### Problem description
Whenever the string "sublattice" turns up in a line below, that line should be copied.

### Information shown
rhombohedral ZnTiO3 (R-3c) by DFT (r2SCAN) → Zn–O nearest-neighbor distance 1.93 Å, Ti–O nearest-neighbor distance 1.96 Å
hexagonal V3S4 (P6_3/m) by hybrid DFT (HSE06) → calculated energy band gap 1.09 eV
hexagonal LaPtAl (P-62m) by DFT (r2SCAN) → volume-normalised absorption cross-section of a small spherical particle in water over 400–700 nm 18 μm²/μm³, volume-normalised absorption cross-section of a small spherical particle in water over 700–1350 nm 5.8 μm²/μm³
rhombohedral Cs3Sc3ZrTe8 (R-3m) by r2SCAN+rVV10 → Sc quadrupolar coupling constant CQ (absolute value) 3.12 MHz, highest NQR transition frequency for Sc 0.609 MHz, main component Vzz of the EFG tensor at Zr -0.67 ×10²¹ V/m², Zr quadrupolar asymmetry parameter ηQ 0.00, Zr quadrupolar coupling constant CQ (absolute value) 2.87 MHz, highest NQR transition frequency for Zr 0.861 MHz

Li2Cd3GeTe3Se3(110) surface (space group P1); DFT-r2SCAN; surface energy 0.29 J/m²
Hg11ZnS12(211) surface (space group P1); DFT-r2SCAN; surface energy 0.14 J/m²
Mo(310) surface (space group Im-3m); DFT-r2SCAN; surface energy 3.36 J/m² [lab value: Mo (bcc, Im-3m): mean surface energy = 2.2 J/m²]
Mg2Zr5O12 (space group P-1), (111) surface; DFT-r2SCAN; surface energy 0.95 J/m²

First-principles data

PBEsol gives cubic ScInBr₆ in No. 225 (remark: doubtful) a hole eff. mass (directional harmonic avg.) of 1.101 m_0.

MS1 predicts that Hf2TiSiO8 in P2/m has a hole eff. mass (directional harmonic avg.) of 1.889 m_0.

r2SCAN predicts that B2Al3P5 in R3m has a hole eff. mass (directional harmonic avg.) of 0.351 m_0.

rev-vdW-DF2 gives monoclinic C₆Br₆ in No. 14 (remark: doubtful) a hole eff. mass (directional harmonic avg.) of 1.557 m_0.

...

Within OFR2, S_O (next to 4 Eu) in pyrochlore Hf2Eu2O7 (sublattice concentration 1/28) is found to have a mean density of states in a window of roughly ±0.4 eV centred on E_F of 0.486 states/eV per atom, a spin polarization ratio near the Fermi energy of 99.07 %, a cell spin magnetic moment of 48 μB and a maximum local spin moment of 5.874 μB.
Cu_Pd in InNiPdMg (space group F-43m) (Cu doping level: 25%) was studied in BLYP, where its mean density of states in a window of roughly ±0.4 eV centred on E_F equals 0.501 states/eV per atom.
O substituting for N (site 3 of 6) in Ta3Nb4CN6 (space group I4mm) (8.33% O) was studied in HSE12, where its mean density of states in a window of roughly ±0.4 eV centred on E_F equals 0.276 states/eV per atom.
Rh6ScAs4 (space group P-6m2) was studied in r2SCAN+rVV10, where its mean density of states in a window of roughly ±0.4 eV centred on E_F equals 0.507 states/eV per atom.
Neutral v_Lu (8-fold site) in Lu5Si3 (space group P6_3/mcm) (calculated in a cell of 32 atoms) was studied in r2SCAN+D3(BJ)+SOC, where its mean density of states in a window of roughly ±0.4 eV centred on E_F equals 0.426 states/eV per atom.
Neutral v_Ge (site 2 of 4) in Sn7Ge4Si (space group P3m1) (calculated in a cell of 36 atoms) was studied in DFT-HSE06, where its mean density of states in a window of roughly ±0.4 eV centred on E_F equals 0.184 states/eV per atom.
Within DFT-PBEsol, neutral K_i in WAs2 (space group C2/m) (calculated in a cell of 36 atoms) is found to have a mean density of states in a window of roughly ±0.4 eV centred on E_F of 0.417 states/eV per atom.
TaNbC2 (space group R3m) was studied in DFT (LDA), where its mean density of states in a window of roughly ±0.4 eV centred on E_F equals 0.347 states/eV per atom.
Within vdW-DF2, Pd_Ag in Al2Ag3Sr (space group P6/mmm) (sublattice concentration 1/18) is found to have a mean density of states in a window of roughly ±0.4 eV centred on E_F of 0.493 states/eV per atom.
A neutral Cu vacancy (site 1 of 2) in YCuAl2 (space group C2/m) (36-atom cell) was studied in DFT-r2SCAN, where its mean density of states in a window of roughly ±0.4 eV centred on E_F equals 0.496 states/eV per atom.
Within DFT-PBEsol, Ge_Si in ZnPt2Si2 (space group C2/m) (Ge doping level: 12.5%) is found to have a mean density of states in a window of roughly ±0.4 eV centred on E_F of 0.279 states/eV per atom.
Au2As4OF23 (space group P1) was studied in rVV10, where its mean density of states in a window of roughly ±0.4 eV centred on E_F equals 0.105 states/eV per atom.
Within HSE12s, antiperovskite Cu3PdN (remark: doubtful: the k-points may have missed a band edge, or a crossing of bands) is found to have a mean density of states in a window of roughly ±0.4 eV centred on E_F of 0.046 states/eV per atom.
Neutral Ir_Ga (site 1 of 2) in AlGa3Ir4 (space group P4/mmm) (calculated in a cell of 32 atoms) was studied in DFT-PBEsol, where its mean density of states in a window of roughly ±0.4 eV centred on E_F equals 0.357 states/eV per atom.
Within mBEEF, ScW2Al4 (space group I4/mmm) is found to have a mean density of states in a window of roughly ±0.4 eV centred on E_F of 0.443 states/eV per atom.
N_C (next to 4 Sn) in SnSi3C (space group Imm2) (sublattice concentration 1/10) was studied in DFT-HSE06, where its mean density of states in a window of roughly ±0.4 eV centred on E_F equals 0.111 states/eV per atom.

### Written response
Within OFR2, S_O (next to 4 Eu) in pyrochlore Hf2Eu2O7 (sublattice concentration 1/28) is found to have a mean density of states in a window of roughly ±0.4 eV centred on E_F of 0.486 states/eV per atom, a spin polarization ratio near the Fermi energy of 99.07 %, a cell spin magnetic moment of 48 μB and a maximum local spin moment of 5.874 μB.
Within vdW-DF2, Pd_Ag in Al2Ag3Sr (space group P6/mmm) (sublattice concentration 1/18) is found to have a mean density of states in a window of roughly ±0.4 eV centred on E_F of 0.493 states/eV per atom.
N_C (next to 4 Sn) in SnSi3C (space group Imm2) (sublattice concentration 1/10) was studied in DFT-HSE06, where its mean density of states in a window of roughly ±0.4 eV centred on E_F equals 0.111 states/eV per atom.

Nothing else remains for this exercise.